**TASK DESCRIPTION**. Each line from the one containing "amorphous B68Ni32 oxynitride" through the end of the entries below must be output exactly; no other line belongs.
--- START ---
# ML estimates for materials that may not exist

GdVCo4B4 (P-6) by ML-DFT-r2SCAN => formation enthalpy -0.40 eV atom⁻¹
AlN(000-1) covered by Ta5Si3 by ML-r2SCAN with HSE06 band edges (remark: this method failed a lab check) => Ec − EF at the interface 2.42 eV
Mn (P6/mmm), dilute Si solute by ML-DFT-r2SCAN => impurity solution energy relative to its pure element -0.79 eV
a-GeO1.71N0.19/InAs by ML-r2SCAN with hybrid band edges (remark: a learned potential made the glass; this method failed a lab check) => CBO (insulator relative to the semiconductor) 2.03 eV
BeSrGe (P4/nmm) by ML-DFT-r2SCAN => electrical resistivity at 300 K 65 μΩ-cm
amorphous B68Ni32 oxynitride with 50% N by ML-DFT-r2SCAN (remark: a learned potential made the glass) => DC dielectric constant 6.94
MnCd2Br6 (Pa-3) by ML-r2SCAN, quasi-harmonic to first order => r²SCAN orientation-averaged coefficient of linear thermal expansion at 300 K 21.5 ppm/°C
Sr3Mn3Sb3Se2F4 (P4/nmm) by ML-PBEsol+U => optical dielectric constant 9.3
--- END ---
**OUTPUT FOR THIS TASK**.
amorphous B68Ni32 oxynitride with 50% N by ML-DFT-r2SCAN (remark: a learned potential made the glass) => DC dielectric constant 6.94
MnCd2Br6 (Pa-3) by ML-r2SCAN, quasi-harmonic to first order => r²SCAN orientation-averaged coefficient of linear thermal expansion at 300 K 21.5 ppm/°C
Sr3Mn3Sb3Se2F4 (P4/nmm) by ML-PBEsol+U => optical dielectric constant 9.3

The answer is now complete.